Task statement :: Should a line in the entries below contain "atoms", return that line.

Stored items ::
Relaxed surfaces of Mn3Fe3Si2 (R3m)

Miller indices refer to the conventional cell with roughly a = 4.0 Å, c = 19.5 Å. A slab's termination, or an adsorbate's site, needn't be the most stable one. Unless it was free, the lattice is the bulk crystal's, which may come from another functional.

A (01-18) slab (36 Fe, 36 Mn and 24 Si atoms), relaxed in r2SCAN with the first 32 atoms held:
96
Lattice="4.0604 0 0 0 23.0212 0 0 0 24.5847" pbc="T T F"
Fe 0 4.27 11.219
Mn 2.03 8.604 11.243
Fe 2.03 11.476 11.235
Fe 0 15.781 11.219
Mn 2.03 20.115 11.243
Fe 2.03 22.987 11.235
Si 0 1.422 11.26
Mn 2.03 2.888 11.299
Mn 2.03 5.758 11.288
Si 0 7.184 11.27
Fe 0 10.102 11.327
Si 0 12.932 11.26
Mn 2.03 14.399 11.299
Mn 2.03 17.269 11.288
Si 0 18.695 11.27
Fe 0 21.613 11.327
Mn 0 0.024 13.338
Fe 2.03 1.405 13.258
Mn 0 2.893 13.327
Si 2.03 4.319 13.309
Mn 0 5.739 13.283
Fe 0 8.611 13.275
Si 2.03 10.068 13.299
Mn 0 11.534 13.338
Fe 2.03 12.916 13.258
Mn 0 14.404 13.327
Si 2.03 15.83 13.309
Mn 0 17.25 13.283
Fe 0 20.122 13.275
Si 2.03 21.578 13.299
Fe 2.03 7.237 13.366
Fe 2.03 18.748 13.366
Mn 2.03 2.876 6.983
Mn 2.03 14.387 6.983
Mn 2.03 8.49 7.106
Fe 0 9.941 7.134
Mn 2.03 20.001 7.106
Fe 0 21.452 7.134
Mn 2.03 0.002 7.153
Si 0 1.446 7.214
Si 0 7.089 7.233
Mn 2.03 11.513 7.153
Si 0 12.957 7.214
Si 0 18.599 7.233
Fe 0 4.359 7.283
Fe 2.03 5.729 7.294
Fe 0 15.87 7.283
Fe 2.03 17.24 7.294
Fe 2.03 1.479 9.243
Fe 0 2.848 9.234
Si 2.03 4.265 9.213
Fe 2.03 7.148 9.228
Mn 0 8.623 9.246
Si 2.03 9.988 9.194
Mn 0 11.45 9.202
Fe 2.03 12.99 9.243
Fe 0 14.358 9.234
Si 2.03 15.775 9.213
Fe 2.03 18.659 9.228
Mn 0 20.133 9.246
Si 2.03 21.498 9.194
Mn 0 22.961 9.202
Mn 0 5.728 9.289
Mn 0 17.238 9.289
Si 0 1.48 15.332
Mn 2.03 2.871 15.294
Fe 2.03 5.766 15.298
Mn 2.03 8.649 15.345
Fe 0 10.06 15.331
Si 0 12.991 15.332
Mn 2.03 14.382 15.294
Fe 2.03 17.276 15.298
Mn 2.03 20.16 15.345
Fe 0 21.57 15.331
Mn 2.03 0.051 15.383
Fe 0 4.395 15.358
Si 0 7.154 15.392
Mn 2.03 11.561 15.383
Fe 0 15.906 15.358
Si 0 18.664 15.392
Fe 0 2.945 17.245
Fe 0 14.455 17.245
Si 2.03 4.285 17.317
Fe 2.03 7.136 17.288
Si 2.03 15.796 17.317
Fe 2.03 18.647 17.288
Fe 2.03 1.651 17.402
Si 2.03 10.058 17.371
Fe 2.03 13.162 17.402
Si 2.03 21.569 17.371
Mn 0 0.017 17.462
Mn 0 8.636 17.5
Mn 0 11.528 17.462
Mn 0 20.146 17.5
Mn 0 5.671 17.567
Mn 0 17.181 17.567

A (11-20) slab (36 Fe, 36 Mn and 24 Si atoms), relaxed in r2SCAN:
96
Lattice="7.0328 0 0 -2.3443 13.3511 0 0 0 24.431" pbc="T T F"
Mn 0.063 0.033 7.008
Mn 2.352 1.665 6.996
Mn 4.727 3.335 6.973
Mn 2.407 6.708 7.008
Mn 4.696 8.34 6.996
Mn 0.039 10.011 6.973
Si 0.038 2.531 7.12
Si 2.382 9.206 7.12
Fe 4.707 0.738 7.208
Si 4.743 5.842 7.248
Fe 0.019 7.413 7.208
Si 0.055 12.518 7.248
Fe 2.277 4.182 7.264
Fe -0.019 4.947 7.29
Fe 4.622 10.857 7.264
Fe 2.326 11.623 7.29
Fe 1.184 0.765 9.15
Si 3.52 2.518 9.112
Fe 3.529 7.44 9.15
Si -1.169 9.194 9.112
Mn 3.553 0.049 9.231
Mn 5.869 1.706 9.156
Mn 1.145 3.296 9.204
Fe 5.818 4.236 9.213
Fe 3.487 4.97 9.205
Si 1.203 5.858 9.163
Mn -1.136 6.725 9.231
Mn 1.181 8.382 9.156
Mn 3.489 9.972 9.204
Fe 1.129 10.912 9.213
Fe -1.202 11.646 9.205
Si 3.547 12.533 9.163
Mn 0.006 0.049 11.202
Fe 4.707 0.801 11.222
Mn 2.34 1.71 11.164
Si -0.036 2.509 11.206
Mn 4.644 3.311 11.203
Fe 2.314 4.262 11.217
Fe -0.023 4.988 11.211
Si 4.677 5.846 11.196
Mn 2.35 6.725 11.202
Fe 0.018 7.477 11.222
Mn 4.684 8.386 11.164
Si 2.308 9.185 11.206
Mn -0.045 9.986 11.203
Fe 4.658 10.937 11.217
Fe 2.321 11.664 11.211
Si -0.012 12.521 11.196
Mn 3.522 0.049 13.229
Fe 1.19 0.801 13.209
Si 3.48 2.509 13.226
Mn 1.127 3.311 13.228
Fe 5.83 4.262 13.215
Fe 3.493 4.988 13.22
Si 1.16 5.846 13.235
Mn -1.166 6.725 13.229
Fe 3.535 7.477 13.209
Si -1.208 9.185 13.226
Mn 3.471 9.986 13.228
Fe 1.142 10.937 13.215
Fe -1.195 11.664 13.22
Si 3.504 12.521 13.235
Mn 5.856 1.71 13.267
Mn 1.168 8.386 13.267
Mn 0.036 0.049 15.2
Mn 4.661 3.296 15.227
Fe 2.301 4.236 15.218
Fe -0.029 4.97 15.226
Mn 2.38 6.725 15.2
Mn -0.027 9.972 15.227
Fe 4.646 10.912 15.218
Fe 2.315 11.646 15.226
Fe 4.701 0.765 15.281
Mn 2.353 1.706 15.275
Si 0.004 2.518 15.319
Si 4.72 5.858 15.268
Fe 0.012 7.44 15.281
Mn 4.697 8.382 15.275
Si 2.348 9.194 15.319
Si 0.031 12.533 15.268
Fe 3.498 4.947 17.141
Fe -1.191 11.623 17.141
Fe 1.191 0.738 17.223
Fe 5.794 4.182 17.167
Si 1.227 5.842 17.183
Fe 3.535 7.413 17.223
Fe 1.105 10.857 17.167
Si 3.571 12.518 17.183
Si 3.554 2.531 17.311
Si -1.135 9.206 17.311
Mn 3.579 0.033 17.423
Mn 5.868 1.665 17.435
Mn -1.109 6.708 17.423
Mn 1.18 8.34 17.435
Mn 1.211 3.335 17.458
Mn 3.555 10.011 17.458

A (0001) slab (6 Fe, 6 Mn and 4 Si atoms, net moment 1.1 μB), relaxed in r2SCAN with the first 6 atoms held:
16
Lattice="4.0604 0 0 -2.0302 3.5164 0 0 0 26.8951" pbc="T T F"
Fe 2.03 1.172 11.333
Si 0 2.344 12.197
Mn 0 0 13.079
Fe 2.03 1.172 13.816
Mn 0 2.344 14.735
Si 0 0 15.547
Fe 0 2.344 7.178
Mn 0 0 8.14
Si 2.03 1.172 8.662
Mn 0 2.344 9.681
Fe 0 0 10.635
Mn 2.03 1.172 16.315
Fe 0 2.344 17.279
Fe 0 0 18.1
Si 2.03 1.172 18.75
Mn 0 2.344 19.737

A (01-15) slab (24 Fe, 24 Mn and 16 Si atoms), relaxed in r2SCAN with the first 24 atoms held:
64
Lattice="4.0604 0 0 0 17.7664 0 0 0 24.4549" pbc="T T F"
Fe 0 3.734 10.392
Fe 2.03 12.618 10.392
Fe 2.03 2.418 10.796
Fe 0 11.301 10.796
Mn 0 0.941 11.059
Mn 2.03 9.824 11.059
Si 0 8.448 11.41
Si 2.03 17.331 11.41
Mn 2.03 7.064 11.756
Mn 0 15.948 11.756
Fe 0 5.6 12.03
Fe 2.03 14.483 12.03
Mn 2.03 4.274 12.425
Mn 0 13.157 12.425
Si 0 2.838 12.724
Si 2.03 11.721 12.724
Fe 2.03 1.414 13.034
Fe 0 10.298 13.034
Fe 0 0.098 13.439
Fe 2.03 8.981 13.439
Mn 0 7.504 13.702
Mn 2.03 16.388 13.702
Si 2.03 6.128 14.053
Si 0 15.011 14.053
Mn 2.03 8.807 7.16
Mn 0 17.691 7.16
Si 0 7.373 7.554
Si 2.03 16.256 7.554
Fe 2.03 6.113 7.87
Fe 0 14.996 7.87
Mn 2.03 3.253 8.236
Fe 0 4.795 8.178
Mn 0 12.136 8.236
Fe 2.03 13.678 8.178
Si 0 1.887 8.783
Si 2.03 10.77 8.783
Mn 2.03 0.532 9.015
Mn 0 9.416 9.015
Fe 2.03 7.932 9.447
Fe 0 16.816 9.447
Mn 0 6.564 9.848
Mn 2.03 15.448 9.848
Si 2.03 5.127 10.072
Si 0 14.01 10.072
Mn 0 4.77 14.408
Mn 2.03 13.654 14.408
Fe 2.03 3.325 14.695
Fe 0 12.208 14.695
Mn 0 1.93 15.064
Mn 2.03 10.813 15.064
Si 2.03 0.471 15.488
Fe 2.03 7.978 15.541
Si 0 9.354 15.488
Fe 0 16.861 15.541
Fe 0 6.823 16.113
Fe 2.03 15.706 16.113
Mn 2.03 5.243 16.472
Mn 0 14.126 16.472
Si 0 3.813 16.703
Si 2.03 12.696 16.703
Mn 2.03 2.437 17.081
Mn 0 11.321 17.081
Fe 0 0.737 17.177
Fe 2.03 9.62 17.177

Response area ::
A (01-18) slab (36 Fe, 36 Mn and 24 Si atoms), relaxed in r2SCAN with the first 32 atoms held:
A (11-20) slab (36 Fe, 36 Mn and 24 Si atoms), relaxed in r2SCAN:
A (0001) slab (6 Fe, 6 Mn and 4 Si atoms, net moment 1.1 μB), relaxed in r2SCAN with the first 6 atoms held:
A (01-15) slab (24 Fe, 24 Mn and 16 Si atoms), relaxed in r2SCAN with the first 24 atoms held:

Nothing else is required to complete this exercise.